Please repeat the data exactly, leaving nothing out.

** Data shown **
= Beginning of Section =

Computed values

Task: estimate the r2SCAN+rVV10 result for the reaction Ta-O + HF → Ta-F + H-O of one molecule with one Ta-O bond in Ta2O5 glass (at one 2.07 Å bond picked as typical, with the attacked Ta bonded to 6 O, and the leaving O to 3 Ta at angles of 106° and 106° to the bond, in the product) (remark: a learned potential made the glass; other bonds change too; the attacked bond doesn't fully break).
Answer: Ta–O distance (attacked atom to leaving atom) 2.35 angstrom, separation between the Ta under attack and the incoming molecule's F 2.15 angstrom, distance d(F–H) between the molecule's F and the H being transferred 4.74 angstrom and distance d(O–H) between the leaving and transferred atoms 0.99 angstrom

We ran r2SCAN+U+rVV10 on γ-FeO2H in Cmc21 and found that its electron effective mass parallel to the layers is 2.3 m0, its density-of-states mass of conduction electrons is 7.0 m0, its effective density of states at the conduction band edge at 300 K is 4.7e+20 cm^-3, its separation between the lowest conduction band and the next one of the same spin is 0.02 eV, its hole effective mass mh* is 2.4 m0 and its in-plane effective mass of holes is 1.7 m0.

= End of Section =

** Answer section **
Computed values

Task: estimate the r2SCAN+rVV10 result for the reaction Ta-O + HF → Ta-F + H-O of one molecule with one Ta-O bond in Ta2O5 glass (at one 2.07 Å bond picked as typical, with the attacked Ta bonded to 6 O, and the leaving O to 3 Ta at angles of 106° and 106° to the bond, in the product) (remark: a learned potential made the glass; other bonds change too; the attacked bond doesn't fully break).
Answer: Ta–O distance (attacked atom to leaving atom) 2.35 angstrom, separation between the Ta under attack and the incoming molecule's F 2.15 angstrom, distance d(F–H) between the molecule's F and the H being transferred 4.74 angstrom and distance d(O–H) between the leaving and transferred atoms 0.99 angstrom

We ran r2SCAN+U+rVV10 on γ-FeO2H in Cmc21 and found that its electron effective mass parallel to the layers is 2.3 m0, its density-of-states mass of conduction electrons is 7.0 m0, its effective density of states at the conduction band edge at 300 K is 4.7e+20 cm^-3, its separation between the lowest conduction band and the next one of the same spin is 0.02 eV, its hole effective mass mh* is 2.4 m0 and its in-plane effective mass of holes is 1.7 m0.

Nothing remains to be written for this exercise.